## WHAT THE EXERCISE ASKS
Print every line below without adding or leaving out a single word.

## INFORMATION SUPPLIED

Simulation summary

Within DFT-PBE, ZrFeSi (Pnma) is found to have an atomic volume of 14.9 A^3/atom. InPO$_{4}$·H$_{2}$O (P-1) was studied in DFT-PBE, where its ΔE$_{f}$ equals -1.68 eV/atom. MgCoO$_{2}$ (C2/c) (element: Co) was studied in r2SCAN+U, where its electric field gradient V$_{zz}$ at the Co site equals 10.42 10²¹ V/m², its cobalt quadrupole asymmetry parameter equals 0.30, its ⁵⁹Co quadrupole coupling constant equals 105.86 MHz and its resonance frequency of the highest NQR transition of ⁵⁹Co equals 22.48 MHz. H$_{2}$SiO$_{2}$ (P6$_{1}$22) was studied in DFT (r2SCAN), where its ΔE$_{f}$ equals -1.79 eV/atom. Within r2SCAN+rVV10, Y$_{7}$Rh$_{5}$Te$_{8}$ (Amm2) is found to have an incompressibility of 69 GPa. TaIr$_{3}$ (P6$_{3}$/mmc) was studied in DFT (r2SCAN), where its ρ equals 21.23 g/cc, its energy above the convex hull of competing phases equals 14 meV per atom, its atomization energy per atom equals 8.07 eV/atom and its density of states at the Fermi energy equals 0.32 per eV per atom. In the lab, TaIr3 (Pm-3m) shows a density of 20.6 g/cm³ (approximate). Zr$_{4}$SiTe$_{2}$ (I4/mcm) was studied in DFT-PBE, where its atomic volume equals 22.4 A^3/atom. NaOsSiO5 (C2/c) was studied in DFT (r2SCAN), where its ρ equals 5.78 g/cc, its energy above the convex hull of competing phases equals -2 meV per atom and its atomization energy per atom equals 5.55 eV/atom. Cd(OH)2·H2O (Cmc21) was studied in r2SCAN+D3, where its ρ equals 3.91 g/cc and its energy above the convex hull of competing phases equals 23 meV per atom. Within DFT (r2SCAN), CsLiWO4 (I-4) is found to have an atomic volume of 20.6 A^3/atom. Within rev-vdW-DF2, MgCl$_{2}$·H$_{2}$O (Pmn2$_{1}$) is found to have an atomic volume of 15.5 A^3/atom. FeAsO$_{4}$ (Imma) (element: Li) was studied in r2SCAN+U, where its average Li binding energy at interstitial sites equals 3.64 eV/atom, its average lithium insertion voltage equals 3.64 V, its volumetric strain ΔV/V$_{0}$ due to filling with Li equals 6.0 %, its lithium atoms accommodated per host formula unit equals 0.5 and its V$_{avg}$ for Li intercalation equals 3.64 V.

* AgGa2AsSe2 [I-4m2, no. 119]: r2SCAN+rVV10 and r2SCAN average longitudinal optical (LO) phonon energy 26 meV
* K2O2 [Cmce], at 300 K: r2SCAN lattice thermal conductivity along the a axis within a single 100 nm grain 2.5 W/m·K, phonon thermal conductivity in the b direction inside one 100 nm grain 2.2 W/m·K, intragranular κ_lat along the c axis (grain size 100 nm) 2.5 W/m·K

## RESPONSE
Simulation summary

Within DFT-PBE, ZrFeSi (Pnma) is found to have an atomic volume of 14.9 A^3/atom. InPO$_{4}$·H$_{2}$O (P-1) was studied in DFT-PBE, where its ΔE$_{f}$ equals -1.68 eV/atom. MgCoO$_{2}$ (C2/c) (element: Co) was studied in r2SCAN+U, where its electric field gradient V$_{zz}$ at the Co site equals 10.42 10²¹ V/m², its cobalt quadrupole asymmetry parameter equals 0.30, its ⁵⁹Co quadrupole coupling constant equals 105.86 MHz and its resonance frequency of the highest NQR transition of ⁵⁹Co equals 22.48 MHz. H$_{2}$SiO$_{2}$ (P6$_{1}$22) was studied in DFT (r2SCAN), where its ΔE$_{f}$ equals -1.79 eV/atom. Within r2SCAN+rVV10, Y$_{7}$Rh$_{5}$Te$_{8}$ (Amm2) is found to have an incompressibility of 69 GPa. TaIr$_{3}$ (P6$_{3}$/mmc) was studied in DFT (r2SCAN), where its ρ equals 21.23 g/cc, its energy above the convex hull of competing phases equals 14 meV per atom, its atomization energy per atom equals 8.07 eV/atom and its density of states at the Fermi energy equals 0.32 per eV per atom. In the lab, TaIr3 (Pm-3m) shows a density of 20.6 g/cm³ (approximate). Zr$_{4}$SiTe$_{2}$ (I4/mcm) was studied in DFT-PBE, where its atomic volume equals 22.4 A^3/atom. NaOsSiO5 (C2/c) was studied in DFT (r2SCAN), where its ρ equals 5.78 g/cc, its energy above the convex hull of competing phases equals -2 meV per atom and its atomization energy per atom equals 5.55 eV/atom. Cd(OH)2·H2O (Cmc21) was studied in r2SCAN+D3, where its ρ equals 3.91 g/cc and its energy above the convex hull of competing phases equals 23 meV per atom. Within DFT (r2SCAN), CsLiWO4 (I-4) is found to have an atomic volume of 20.6 A^3/atom. Within rev-vdW-DF2, MgCl$_{2}$·H$_{2}$O (Pmn2$_{1}$) is found to have an atomic volume of 15.5 A^3/atom. FeAsO$_{4}$ (Imma) (element: Li) was studied in r2SCAN+U, where its average Li binding energy at interstitial sites equals 3.64 eV/atom, its average lithium insertion voltage equals 3.64 V, its volumetric strain ΔV/V$_{0}$ due to filling with Li equals 6.0 %, its lithium atoms accommodated per host formula unit equals 0.5 and its V$_{avg}$ for Li intercalation equals 3.64 V.

* AgGa2AsSe2 [I-4m2, no. 119]: r2SCAN+rVV10 and r2SCAN average longitudinal optical (LO) phonon energy 26 meV
* K2O2 [Cmce], at 300 K: r2SCAN lattice thermal conductivity along the a axis within a single 100 nm grain 2.5 W/m·K, phonon thermal conductivity in the b direction inside one 100 nm grain 2.2 W/m·K, intragranular κ_lat along the c axis (grain size 100 nm) 2.5 W/m·K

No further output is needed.